REQUIREMENT :: Write each line again exactly as it is, from the opening line of the records below through the one containing "As 2.184 0.004 8.125", and add nothing.

Saved entries:
· · ·

Relaxed structures: In0.625Ga0.375As/In0.5625Al0.375Ga0.0625As0.3125P0.6875 on InP(001)

Each layer is strained to the substrate's lattice, and an alloy is one quasirandom cell.

Bulk In0.5625Al0.375Ga0.0625As0.3125P0.6875, strained in its (001) plane (6 Al, 5 As, 1 Ga, 9 In and 11 P atoms), relaxed in r2SCAN+rVV10:
32
Lattice="8.3226 0 0 0 8.3226 0 0 0 11.2202" pbc="T T T"
Ga 8.282 0.001 0.816
In 4.2 4.2 0.768
In 8.293 4.151 0.813
In 4.202 8.283 0.758
P 1.984 8.212 2.115
P 2.086 4.275 2.197
P 6.338 8.322 2.226
P 6.242 4.165 2.308
In 2.063 2.069 3.5
Al 6.244 2.07 3.49
Al 2.033 6.253 3.504
Al 6.28 6.256 3.508
P 4.163 6.252 4.663
P 4.274 2.081 4.78
P 8.309 6.235 4.86
As 8.195 2.092 4.985
In 4.241 4.2 6.206
Al 8.285 8.245 6.215
In 4.203 8.295 6.173
Al 8.249 4.245 6.264
As 1.997 0.003 7.566
As 1.991 4.156 7.594
P 6.343 4.271 7.712
As 6.33 8.212 7.691
In 6.292 2.103 9.132
Al 6.241 6.213 9.104
In 2.086 6.255 9.135
In 2.034 2.062 9.166
P 4.281 6.234 10.447
P 4.17 2.086 10.558
As 8.208 6.332 10.576
P 8.315 1.978 10.694

A superlattice of the two layers (9 Al, 30 As, 9 Ga, 30 In and 18 P atoms), relaxed in r2SCAN:
96
Lattice="8.3226 0 0 0 8.3226 0 0 0 34.7354" pbc="T T T"
Ga 4.178 4.19 0.609
In 0.008 4.232 0.716
In 0.002 8.252 0.731
In 4.175 8.297 0.696
As 2.225 4.176 2.121
As 6.117 4.198 2.115
As 2.098 8.313 2.274
As 6.239 8.298 2.273
In 6.203 2.134 3.721
In 2.131 2.129 3.769
In 2.145 6.197 3.794
In 6.189 6.197 3.783
As 8.303 2.194 5.269
As 8.313 6.132 5.286
As 4.193 2.082 5.393
As 4.183 6.242 5.435
In 8.282 0.005 6.736
Ga 8.282 4.159 6.725
Ga 4.203 0.009 6.769
Ga 4.192 4.153 6.754
As 2.072 4.158 8.008
As 2.184 0.004 8.125
As 6.237 4.159 8.175
As 6.137 0.002 8.293
In 2.117 2.124 9.621
Ga 6.199 2.123 9.617
In 2.117 6.198 9.619
Ga 6.199 6.2 9.617
As 8.22 2.087 10.997
As 8.22 6.235 11.004
As 4.258 2.203 11.136
As 4.259 6.119 11.141
In 4.198 0.004 12.57
In 8.275 0.005 12.559
Ga 4.214 4.157 12.639
In 8.289 4.156 12.578
As 2.16 4.155 14.036
As 2.072 0.006 14.075
As 6.177 4.145 14.125
As 6.24 0.016 14.163
In 2.071 6.241 15.639
In 2.077 2.081 15.66
In 6.243 2.08 15.737
In 6.248 6.242 15.677
As 4.155 6.24 17.195
As 0.001 6.332 17.248
As 0.021 1.986 17.296
As 4.137 2.085 17.262
In 8.312 4.18 18.736
Ga 8.316 8.298 18.742
In 4.167 4.193 18.79
In 4.162 8.293 18.784
P 1.957 8.219 20.124
P 6.263 4.171 20.25
P 2.055 4.268 20.201
P 6.358 8.313 20.159
Al 6.259 2.068 21.43
In 2.04 2.071 21.503
Al 2.022 6.251 21.491
Al 6.286 6.256 21.463
P 4.169 6.254 22.621
P 4.284 2.08 22.725
P 8.298 6.235 22.834
As 8.175 2.091 22.967
In 4.211 8.299 24.131
In 4.245 4.197 24.161
Al 8.242 4.246 24.229
Al 8.279 8.243 24.179
As 1.996 0.003 25.518
As 1.989 4.153 25.548
P 6.345 4.27 25.674
As 6.333 8.211 25.653
In 2.022 2.059 27.123
In 6.3 2.1 27.087
Al 6.246 6.211 27.058
In 2.072 6.255 27.088
P 4.28 6.232 28.372
P 4.171 2.087 28.488
As 8.201 6.335 28.549
P 8.31 1.975 28.671
In 4.206 4.202 29.906
In 4.21 8.281 29.891
Ga 8.274 0.001 30.028
In 8.287 4.153 30.007
P 2.113 4.279 31.342
P 2.025 8.203 31.268
P 6.29 8.321 31.421
P 6.214 4.163 31.479
In 2.139 2.068 32.624
Al 6.189 2.081 32.678
Al 2.09 6.248 32.658
Al 6.237 6.243 32.696
P 0.013 6.247 33.895
As 8.24 2.075 33.997
P 4.156 6.181 33.953
P 4.254 2.151 34.059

· · ·

REPLY TO THE EXERCISE ::
Relaxed structures: In0.625Ga0.375As/In0.5625Al0.375Ga0.0625As0.3125P0.6875 on InP(001)

Each layer is strained to the substrate's lattice, and an alloy is one quasirandom cell.

Bulk In0.5625Al0.375Ga0.0625As0.3125P0.6875, strained in its (001) plane (6 Al, 5 As, 1 Ga, 9 In and 11 P atoms), relaxed in r2SCAN+rVV10:
32
Lattice="8.3226 0 0 0 8.3226 0 0 0 11.2202" pbc="T T T"
Ga 8.282 0.001 0.816
In 4.2 4.2 0.768
In 8.293 4.151 0.813
In 4.202 8.283 0.758
P 1.984 8.212 2.115
P 2.086 4.275 2.197
P 6.338 8.322 2.226
P 6.242 4.165 2.308
In 2.063 2.069 3.5
Al 6.244 2.07 3.49
Al 2.033 6.253 3.504
Al 6.28 6.256 3.508
P 4.163 6.252 4.663
P 4.274 2.081 4.78
P 8.309 6.235 4.86
As 8.195 2.092 4.985
In 4.241 4.2 6.206
Al 8.285 8.245 6.215
In 4.203 8.295 6.173
Al 8.249 4.245 6.264
As 1.997 0.003 7.566
As 1.991 4.156 7.594
P 6.343 4.271 7.712
As 6.33 8.212 7.691
In 6.292 2.103 9.132
Al 6.241 6.213 9.104
In 2.086 6.255 9.135
In 2.034 2.062 9.166
P 4.281 6.234 10.447
P 4.17 2.086 10.558
As 8.208 6.332 10.576
P 8.315 1.978 10.694

A superlattice of the two layers (9 Al, 30 As, 9 Ga, 30 In and 18 P atoms), relaxed in r2SCAN:
96
Lattice="8.3226 0 0 0 8.3226 0 0 0 34.7354" pbc="T T T"
Ga 4.178 4.19 0.609
In 0.008 4.232 0.716
In 0.002 8.252 0.731
In 4.175 8.297 0.696
As 2.225 4.176 2.121
As 6.117 4.198 2.115
As 2.098 8.313 2.274
As 6.239 8.298 2.273
In 6.203 2.134 3.721
In 2.131 2.129 3.769
In 2.145 6.197 3.794
In 6.189 6.197 3.783
As 8.303 2.194 5.269
As 8.313 6.132 5.286
As 4.193 2.082 5.393
As 4.183 6.242 5.435
In 8.282 0.005 6.736
Ga 8.282 4.159 6.725
Ga 4.203 0.009 6.769
Ga 4.192 4.153 6.754
As 2.072 4.158 8.008
As 2.184 0.004 8.125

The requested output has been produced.